■ **Aim of the task**
Once you have located the line containing "Hf -4.783 11.704 -14.248" in the material below, return it exactly along with each line after it through the line containing "Hf -1.687 11.744 -9.87".

+ + + + +

Relaxed structures from a DFT study of randomly placed Hf atoms on Al sites in HfAl (Cmcm); 6.2 per 100 lattice sites, or 12% of the Al sites

They can include metastable forms, forms that only their symmetry keeps from distorting, and reference structures, such as a clean host or a free molecule. Many lattices were held, and may come from another functional. Learned potentials proposed many of the starting structures, and made any amorphous part.

A periodic cell (84 Al and 108 Hf atoms), relaxed in PBEsol with the lattice free:
192
Lattice="-6.3867 10.8598 8.7512 6.3602 10.8686 -8.7829 -12.7377 0.0282 -8.7604" pbc="T T T"
Hf -6.371 9.051 -14.32
Al -7.939 11.66 -14.272
Hf -4.783 11.704 -14.248
Al -9.564 4.779 -12.169
Hf -7.925 7.319 -12.199
Al -1.634 10.099 -12.067
Al -7.892 10.169 -12.106
Hf -9.562 12.638 -12.092
Hf -3.216 12.768 -12.062
Al -9.572 15.533 -12.065
Hf -4.67 10.037 -12.033
Hf -6.374 12.725 -12
Hf -11.183 3.837 -10.041
Al -9.468 6.24 -9.966
Hf -9.593 9.132 -10.021
Al -6.479 6.157 -9.903
Hf -6.382 9.061 -9.922
Hf -0.027 9.095 -9.854
Al -11.187 11.637 -9.884
Al -8.017 11.654 -9.892
Hf -1.687 11.744 -9.87
Hf -11.179 14.495 -9.885
Hf -7.949 14.536 -9.868
Al -9.5 17.052 -9.887
Al 1.51 11.617 -9.826
Al -4.779 11.652 -9.791
Hf -4.781 14.503 -9.803
Hf -6.381 17.213 -9.842
Hf -3.197 9.061 -9.696
Hf -12.746 1.892 -7.661
Hf -9.52 4.571 -7.718
Al -6.423 4.639 -7.69
Al -12.644 4.749 -7.683
Al -3.296 4.717 -7.742
Hf -1.598 7.186 -7.657
Hf -11.077 7.264 -7.743
Hf -4.894 7.284 -7.742
Hf -7.987 9.996 -7.681
Al -11.075 10.117 -7.67
Al -1.536 10.121 -7.652
Al 1.599 10.127 -7.664
Al 4.751 10.112 -7.68
Hf 3.185 12.634 -7.694
Hf -12.726 12.681 -7.665
Hf -9.566 12.665 -7.665
Hf -6.422 12.682 -7.657
Al -9.577 15.533 -7.683
Al -12.713 15.562 -7.688
Hf -11.135 18.065 -7.733
Al -11.185 20.942 -7.747
Hf -9.429 1.651 -7.604
Hf -7.965 7.129 -7.604
Al -4.928 10.125 -7.637
Hf -3.232 12.657 -7.571
Hf 0.004 12.72 -7.638
Al -3.165 15.548 -7.636
Al -6.401 15.552 -7.615
Hf -7.973 18.129 -7.583
Hf -4.747 18.014 -7.504
Hf -9.511 19.932 -5.673
Hf -1.637 3.784 -5.627
Al -3.348 6.183 -5.58
Al 0.116 6.166 -5.573
Hf -3.222 9.093 -5.587
Al -7.918 0.717 -5.45
Hf -14.274 3.647 -5.484
Hf -4.748 3.572 -5.488
Al -6.312 6.144 -5.46
Al -12.706 6.214 -5.502
Hf 0.008 9.038 -5.535
Hf -12.717 9.091 -5.472
Hf 3.178 9.121 -5.463
Al -11.174 11.648 -5.504
Al -4.864 11.623 -5.481
Al -1.563 11.62 -5.506
Al 1.596 11.632 -5.51
Al -14.293 11.664 -5.495
Hf -11.164 14.506 -5.477
Hf -4.789 14.509 -5.464
Hf -1.575 14.502 -5.477
Hf 1.552 14.504 -5.483
Hf -14.361 14.554 -5.537
Al -9.599 17.046 -5.499
Al -12.714 17.053 -5.539
Al -0.066 17.087 -5.482
Hf -7.985 3.582 -5.405
Hf -11.14 3.726 -5.381
Al -9.563 6.184 -5.443
Hf -6.394 9.04 -5.365
Hf -9.559 9.074 -5.412
Al -7.971 11.63 -5.445
Hf -7.988 14.512 -5.447
Al -6.415 17.035 -5.412
Al -3.103 17.026 -5.438
Hf -6.356 19.93 -5.393
Hf -1.606 7.13 -3.571
Hf -15.958 12.741 -3.473
Al -0.087 4.702 -3.362
Hf -14.334 7.281 -3.374
Hf -11.167 7.297 -3.358
Al -14.423 10.153 -3.358
Al -11.107 10.195 -3.353
Hf -3.206 12.7 -3.409
Hf 0.005 12.715 -3.379
Al -12.812 15.552 -3.357
Hf -6.337 1.792 -3.274
Al -12.737 4.735 -3.275
Al -6.336 4.69 -3.279
Al -3.195 4.691 -3.335
Hf -4.722 7.336 -3.338
Hf 1.522 7.277 -3.286
Hf -1.654 9.964 -3.274
Al -7.999 10.128 -3.278
Al 1.484 10.129 -3.321
Al -4.711 10.153 -3.29
Hf -12.766 12.668 -3.313
Hf -9.568 12.711 -3.318
Hf -6.375 12.651 -3.27
Al -6.392 15.532 -3.275
Al -9.56 15.567 -3.31
Al -3.18 15.559 -3.291
Al -0.002 15.569 -3.302
Hf -11.179 18.006 -3.287
Hf -8.049 18.125 -3.319
Hf -4.776 18.092 -3.273
Hf 1.573 18.069 -3.306
Al -9.559 4.744 -3.236
Hf -7.95 7.213 -3.214
Hf -1.588 18.102 -3.228
Al -4.752 20.979 -3.248
Hf -3.225 1.817 -3.147
Hf -12.73 9.217 -1.296
Hf -14.41 14.413 -1.264
Hf -9.61 9.005 -1.218
Hf -6.342 9.071 -1.185
Al -14.418 11.6 -1.167
Al -11.151 11.66 -1.169
Hf -11.203 14.553 -1.209
Al -1.525 0.761 -1.053
Hf -4.801 3.593 -1.065
Hf -7.949 3.796 -1.065
Al -9.683 6.19 -1.066
Al -6.235 6.214 -1.09
Al -0.139 6.215 -1.131
Hf -3.142 6.318 -1.095
Hf -15.856 9.032 -1.057
Al -8.003 11.611 -1.14
Al -4.774 11.637 -1.105
Hf -1.633 11.719 -1.121
Hf -17.457 11.779 -1.131
Hf -8.016 14.515 -1.122
Hf -4.747 14.466 -1.14
Hf -1.601 14.595 -1.097
Al -9.587 17.066 -1.119
Al -6.431 17.076 -1.146
Al -3.198 17.057 -1.103
Al 0.002 17.053 -1.105
Hf -0.011 19.939 -1.149
Hf -3.217 19.955 -1.068
Hf -1.576 3.629 -1.042
Hf -0.009 9.023 -0.996
Hf -3.245 9.171 -0.867
Hf -8.004 7.217 1.026
Al -7.972 10.075 1.025
Hf -12.763 12.651 1.035
Hf -9.595 12.742 0.958
Hf -6.417 12.692 1.011
Al -6.338 15.558 0.996
Hf -4.812 18.142 0.983
Al -6.365 4.733 1.123
Al -3.21 4.663 1.134
Hf -11.03 10.037 1.097
Al -14.113 10.094 1.058
Al -4.96 10.129 1.138
Al -3.25 15.545 1.077
Hf -1.597 18.087 1.072
Hf -1.616 7.214 1.218
Hf -4.779 7.268 1.19
Al -1.554 10.125 1.173
Hf -3.251 12.612 1.166
Hf -3.247 9.077 3.231
Hf -8.109 11.706 3.249
Hf -4.861 14.435 3.23
Al -3.282 17.099 3.21
Al -3.21 6.152 3.324
Al -11.141 11.609 3.332
Al -4.919 11.596 3.269
Hf -9.537 8.982 3.387
Hf -6.443 9.07 3.386
Al -8.042 10.128 5.539
Al -4.716 10.078 5.459
Hf -6.409 12.668 5.456

A periodic cell (84 Al and 108 Hf atoms), relaxed in PBEsol with the lattice free:
192
Lattice="6.3673 0.0274 -13.1434 12.7255 -0.0052 8.7582 -1.6034 -16.3241 0.0289" pbc="T T T"
Hf 6.367 -9.084 -11.965
Al 6.394 -6.2 -11.996
Hf 4.728 -14.411 -11.899
Al 4.74 -11.588 -11.934
Hf 9.547 -12.706 -9.883
Al 6.356 -15.534 -9.778
Hf 6.384 -12.625 -9.783
Al 4.814 -10.087 -9.765
Al 8.01 -10.107 -9.817
Hf 8.022 -7.27 -9.805
Hf 4.777 -7.211 -9.827
Al 6.447 -4.719 -9.806
Al 9.486 -4.645 -9.832
Hf 9.586 -1.744 -9.806
Al 3.244 -15.599 -9.74
Hf 6.382 -1.844 -9.737
Hf 8.021 -14.508 -7.684
Hf 3.17 -9.032 -7.657
Hf 4.79 -3.609 -7.685
Hf 11.174 -3.544 -7.711
Al 7.976 -0.734 -7.653
Al 11.262 -0.72 -7.677
Hf 11.182 -14.564 -7.568
Hf 4.768 -14.459 -7.622
Al 11.058 -11.681 -7.635
Al 4.743 -11.585 -7.626
Al 8.032 -11.612 -7.649
Hf 6.38 -9.1 -7.583
Hf 12.743 -9.067 -7.63
Hf 9.56 -9.024 -7.565
Al 3.221 -6.153 -7.648
Al 6.331 -6.211 -7.644
Al 9.613 -6.136 -7.646
Al 12.638 -6.147 -7.633
Hf 7.954 -3.638 -7.601
Al 4.781 -0.743 -7.62
Hf 12.791 -12.763 -5.577
Hf 15.896 -15.565 -5.457
Hf 15.947 -12.706 -5.484
Hf 6.357 -12.546 -5.504
Al 7.963 -10.125 -5.466
Hf 14.399 -10.04 -5.459
Hf 11.185 -7.348 -5.469
Hf 7.957 -7.208 -5.53
Hf 14.321 -7.097 -5.478
Al 3.222 -4.664 -5.466
Al 6.294 -4.675 -5.487
Al 9.616 -4.633 -5.493
Hf 3.195 -1.791 -5.51
Hf 6.378 -1.79 -5.464
Hf 9.584 -1.739 -5.502
Al 12.845 -15.594 -5.404
Al 3.197 -15.54 -5.441
Al 9.491 -15.543 -5.433
Hf 6.374 -15.426 -5.414
Hf 3.181 -12.673 -5.425
Hf 9.516 -12.692 -5.377
Al 11.232 -10.204 -5.447
Al 4.679 -10.103 -5.438
Hf 4.721 -7.268 -5.447
Al 12.593 -4.681 -5.411
Al 16.052 -4.712 -5.375
Hf 12.749 -1.773 -5.435
Hf 15.952 -1.854 -5.309
Al 1.608 -0.774 -3.366
Hf 1.506 -14.519 -3.31
Hf 11.202 -14.5 -3.287
Al 11.237 -11.666 -3.276
Hf 14.339 -11.737 -3.266
Al 4.805 -11.604 -3.262
Al 7.87 -11.615 -3.269
Hf 9.562 -9.234 -3.316
Hf 6.377 -9.022 -3.321
Hf 9.583 -6.294 -3.296
Al 3.149 -6.185 -3.274
Al 6.357 -6.163 -3.317
Al 12.712 -6.157 -3.251
Hf 1.556 -3.668 -3.31
Hf 7.936 -3.675 -3.301
Hf 14.323 -3.655 -3.303
Hf 4.745 -3.594 -3.322
Al 7.958 -0.777 -3.269
Al 4.716 -0.723 -3.317
Al 11.182 -0.71 -3.286
Hf 4.711 -14.496 -3.193
Hf 7.961 -14.5 -3.19
Al 1.532 -11.657 -3.215
Hf 3.157 -9.088 -3.2
Hf 12.686 -9.005 -3.183
Al 15.906 -6.168 -3.205
Hf 11.133 -3.563 -3.211
Al 14.277 -0.768 -3.229
Al 17.595 -0.772 -3.19
Hf 14.347 -14.643 -3.078
Hf 15.919 -9.031 -3.092
Hf 17.57 -3.622 -3.144
Hf 3.143 -1.814 -1.169
Al -0.064 -15.579 -1.134
Al 3.082 -15.554 -1.098
Al 6.324 -15.562 -1.11
Al 9.594 -15.516 -1.101
Hf 3.16 -12.658 -1.092
Hf 6.337 -12.708 -1.084
Hf 9.529 -12.645 -1.147
Al 4.808 -10.103 -1.104
Al 7.918 -10.13 -1.11
Al 11.114 -10.146 -1.095
Hf 1.566 -7.244 -1.059
Hf 4.766 -7.226 -1.13
Hf 7.849 -7.201 -1.127
Hf 11.205 -7.224 -1.07
Al 3.198 -4.686 -1.12
Al 12.809 -4.661 -1.086
Al 6.225 -4.644 -1.127
Al 9.522 -4.622 -1.116
Al 15.864 -4.642 -1.054
Hf 6.307 -1.767 -1.143
Hf 12.713 -1.831 -1.106
Hf 15.942 -1.767 -1.065
Hf 9.569 -1.717 -1.112
Al 12.678 -15.611 -1.031
Hf -0.052 -12.73 -0.966
Hf 12.733 -12.711 -1.022
Hf 15.916 -12.696 -0.993
Al 1.56 -10.15 -1.038
Al 14.28 -10.102 -1.023
Hf 14.296 -7.191 -1.02
Hf 7.901 -3.559 0.948
Hf 4.715 -14.515 0.997
Hf 3.166 -9.064 1.039
Hf 6.386 -8.987 1.029
Hf 12.663 -8.984 1.034
Hf 11.132 -3.553 0.999
Al 7.879 -0.693 0.996
Al 11.214 -0.687 1
Hf 14.309 -14.553 1.118
Hf 7.917 -14.526 1.06
Hf 11.156 -14.465 1.066
Al 1.578 -11.649 1.14
Al 4.761 -11.622 1.055
Al 7.914 -11.641 1.057
Al 11.123 -11.614 1.053
Al 14.354 -11.62 1.121
Hf 9.511 -9.193 1.122
Hf 9.486 -6.304 1.114
Al 3.15 -6.178 1.085
Al 6.381 -6.124 1.081
Al 12.643 -6.123 1.114
Hf 1.575 -3.712 1.053
Hf 4.711 -3.614 1.136
Hf 1.495 -0.831 1.083
Al 4.708 -0.757 1.06
Al 14.299 -0.795 1.078
Hf 1.558 -14.535 1.16
Hf 14.297 -3.674 1.173
Hf 9.557 -1.666 3.041
Al 9.586 -15.553 3.184
Al 12.688 -15.616 3.242
Al 6.251 -15.548 3.225
Hf 12.731 -12.748 3.171
Hf 9.547 -12.648 3.168
Al 7.839 -10.145 3.25
Al 11.198 -10.136 3.229
Hf 4.766 -7.113 3.25
Hf 6.393 -1.841 3.19
Hf 12.671 -1.839 3.225
Al 3.261 -15.574 3.293
Hf 6.33 -12.67 3.266
Hf 4.731 -10.026 3.297
Hf 14.177 -10.005 3.35
Hf 11.178 -7.302 3.321
Hf 14.273 -7.083 3.277
Al 6.432 -4.671 3.291
Al 12.597 -4.672 3.305
Hf 9.461 -4.552 3.274
Hf 7.891 -7.287 3.392
Hf 7.952 -14.501 5.288
Al 11.081 -0.74 5.346
Hf 11.112 -14.568 5.369
Al 8.021 -11.659 5.397
Hf 9.58 -9.11 5.405
Hf 11.205 -11.673 5.477
Al 9.634 -6.22 5.535
Al 12.66 -6.162 5.526
Hf 11.048 -3.562 5.495
Hf 8.105 -0.892 5.468
Hf 12.673 -9.001 5.64
Hf 7.953 -3.792 5.711
Hf 12.705 -1.854 7.531
Al 12.638 -4.71 7.692
Al 11.102 -10.15 7.79
Hf 11.098 -7.328 7.796

A periodic cell (84 Al and 108 Hf atoms), relaxed in PBEsol with the lattice free:
192
Lattice="9.5362 10.8913 -0.0133 -4.7606 5.4236 13.1548 9.529 -10.8954 8.7937" pbc="T T T"
Al 1.604 -0.775 1.088
Hf 3.133 1.853 1.149
Al 6.381 4.708 1.094
Hf 7.964 7.229 1.095
Al 4.785 0.765 3.248
Hf 1.552 3.668 3.214
Hf 4.755 3.679 3.246
Hf 7.961 3.677 3.249
Al 6.323 6.239 3.224
Al 3.258 6.262 3.248
Hf 9.552 9.047 3.202
Hf 6.366 9.101 3.226
Al 7.981 11.617 3.207
Hf 3.184 -1.807 3.266
Al 1.543 0.728 3.251
Al 9.593 6.191 3.261
Hf 3.153 1.856 5.321
Hf 7.966 7.274 5.331
Hf 4.754 -3.649 5.438
Al 1.584 -0.787 5.447
Al 4.774 -0.73 5.437
Hf -0.003 1.822 5.417
Hf 6.328 1.884 5.385
Al 9.52 4.692 5.442
Al 3.073 4.763 5.356
Al 6.442 4.772 5.364
Al 8.041 10.125 5.373
Al 6.215 -6.214 5.504
Hf 7.84 -3.598 5.466
Al 7.9 -0.673 5.457
Al 11.139 -0.717 5.502
Hf 9.522 1.796 5.497
Hf 12.712 1.831 5.528
Al 12.685 4.683 5.468
Hf 4.792 7.225 5.453
Hf 11.108 7.242 5.493
Hf 4.761 3.824 7.357
Hf 7.891 -7.36 7.522
Hf 1.647 3.505 7.53
Hf -1.604 3.731 7.535
Hf 6.375 9.103 7.526
Hf 3.228 -1.884 7.635
Hf 9.472 -1.649 7.631
Hf 7.914 3.623 7.576
Hf 11.078 3.672 7.632
Al 0.082 6.213 7.626
Al 3.085 6.223 7.577
Al 6.481 6.245 7.588
Al 9.45 6.217 7.63
Al 12.736 6.161 7.644
Hf 9.532 -4.55 7.662
Hf 12.629 -1.848 7.722
Hf 6.356 -1.656 7.696
Al 1.625 0.683 7.657
Al 14.276 0.725 7.683
Al 7.822 0.821 7.67
Al 11.128 0.784 7.694
Hf 4.675 0.941 7.67
Hf 14.26 3.611 7.677
Hf 3.198 9.082 7.663
Hf 9.531 9.078 7.668
Hf 4.873 11.673 7.68
Hf 7.933 11.705 7.663
Hf 6.406 -4.61 7.779
Hf 9.515 -9.162 9.812
Hf 9.312 -6.246 9.845
Hf 14.3 -3.661 9.817
Al 14.302 -0.784 9.839
Al 17.47 -0.798 9.841
Hf 15.909 1.742 9.842
Hf 9.47 1.898 9.818
Al 9.493 4.711 9.847
Hf 4.799 7.18 9.802
Hf 11.108 7.198 9.792
Al 6.303 -6.335 9.889
Al 12.673 -6.175 9.879
Hf 4.64 -3.686 9.891
Al 1.651 -0.819 9.864
Al 4.707 -0.73 9.884
Al 11.003 -0.73 9.876
Al 8.017 -0.627 9.9
Hf 12.704 1.774 9.877
Hf 0.09 4.579 9.86
Hf 3.237 4.615 9.85
Hf 6.291 4.593 9.854
Al 12.597 4.638 9.851
Al 4.827 10.051 9.932
Al 7.918 10.08 9.912
Hf 11.106 -3.623 9.974
Hf 8.044 -3.433 9.953
Hf 0.049 1.67 9.96
Hf 3.131 1.782 10.022
Hf 1.612 7.21 9.967
Hf 7.938 7.22 9.953
Hf 6.432 12.755 10.032
Hf 6.323 1.716 10.068
Hf 6.362 -4.596 12.017
Hf 3.247 -1.952 11.996
Hf 12.662 -1.77 11.974
Hf 6.376 -1.65 12.043
Al 14.294 0.728 12.005
Al 11.049 0.769 12.048
Hf 14.258 3.601 12.025
Hf 9.548 9.048 12.044
Hf 4.806 14.52 12.036
Al 9.477 -4.688 12.128
Al 1.591 0.652 12.109
Al 4.674 0.679 12.149
Al 8.061 0.781 12.122
Hf 7.972 3.649 12.111
Hf 11.076 3.62 12.085
Al 12.665 6.115 12.072
Al -3.094 6.159 12.062
Al -0.08 6.203 12.125
Al 3.279 6.21 12.137
Al 6.368 6.203 12.14
Al 9.588 6.169 12.091
Hf 0.018 9.092 12.142
Hf 3.184 9.068 12.101
Al 1.627 11.602 12.053
Al 4.798 11.603 12.089
Al 7.984 11.577 12.116
Hf 7.892 -7.272 12.207
Hf 9.511 -1.834 12.15
Hf -1.535 3.566 12.164
Hf 1.625 3.623 12.188
Hf 4.758 3.587 12.235
Hf 6.402 9.071 12.192
Hf 15.901 1.793 14.116
Hf 11.126 -3.572 14.174
Al 14.208 -0.794 14.164
Al 11.147 -0.74 14.243
Hf 6.371 1.761 14.249
Hf 12.712 1.767 14.205
Hf 6.386 12.642 14.234
Al 6.214 -6.168 14.279
Al 9.631 -6.175 14.254
Hf 7.923 -3.668 14.338
Hf 4.66 -3.645 14.287
Hf 1.763 -0.94 14.309
Al 4.764 -0.815 14.27
Al 7.974 -0.758 14.277
Hf 0.042 1.761 14.32
Hf 3.145 1.868 14.273
Al 9.52 4.638 14.316
Al 12.72 4.626 14.29
Al 0.027 4.683 14.295
Al 3.158 4.746 14.312
Al 6.423 4.701 14.308
Hf 1.604 7.262 14.256
Hf 8.024 7.274 14.276
Al 4.767 10.114 14.26
Al 8.048 10.109 14.285
Hf 9.565 1.767 14.357
Hf 11.142 7.076 14.372
Hf 4.796 7.234 14.356
Hf 9.569 -1.792 16.388
Hf 1.626 3.581 16.449
Hf 4.774 3.756 16.437
Hf 6.376 9.074 16.415
Al 6.275 -4.689 16.475
Hf 6.397 -1.822 16.466
Al 1.6 0.691 16.487
Al 7.929 0.698 16.469
Al 11.21 0.706 16.48
Hf 4.721 0.808 16.475
Hf 7.903 3.535 16.482
Hf 11.154 3.559 16.488
Hf 14.35 3.641 16.544
Al 9.485 6.121 16.508
Al 12.748 6.096 16.507
Al 3.154 6.231 16.457
Al 6.442 6.204 16.477
Hf 9.523 9.038 16.483
Al 7.897 11.63 16.452
Hf 3.209 -1.932 16.618
Hf 7.969 -3.662 18.601
Hf 6.455 1.779 18.646
Al 6.484 -6.2 18.677
Hf 4.77 -3.764 18.712
Al 4.89 -0.861 18.654
Al 8.047 -0.816 18.664
Al 11.093 -0.83 18.668
Hf 9.546 1.723 18.65
Hf 12.749 1.732 18.714
Al 9.496 4.606 18.669
Al 12.678 4.608 18.676
Hf 11.112 7.174 18.654
Al 7.926 0.717 20.849
Hf 11.118 3.571 20.83
Al 12.679 6.109 20.824
Hf 6.39 -1.875 20.851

+ + + + +

■ **Worked solution**
Hf -4.783 11.704 -14.248
Al -9.564 4.779 -12.169
Hf -7.925 7.319 -12.199
Al -1.634 10.099 -12.067
Al -7.892 10.169 -12.106
Hf -9.562 12.638 -12.092
Hf -3.216 12.768 -12.062
Al -9.572 15.533 -12.065
Hf -4.67 10.037 -12.033
Hf -6.374 12.725 -12
Hf -11.183 3.837 -10.041
Al -9.468 6.24 -9.966
Hf -9.593 9.132 -10.021
Al -6.479 6.157 -9.903
Hf -6.382 9.061 -9.922
Hf -0.027 9.095 -9.854
Al -11.187 11.637 -9.884
Al -8.017 11.654 -9.892
Hf -1.687 11.744 -9.87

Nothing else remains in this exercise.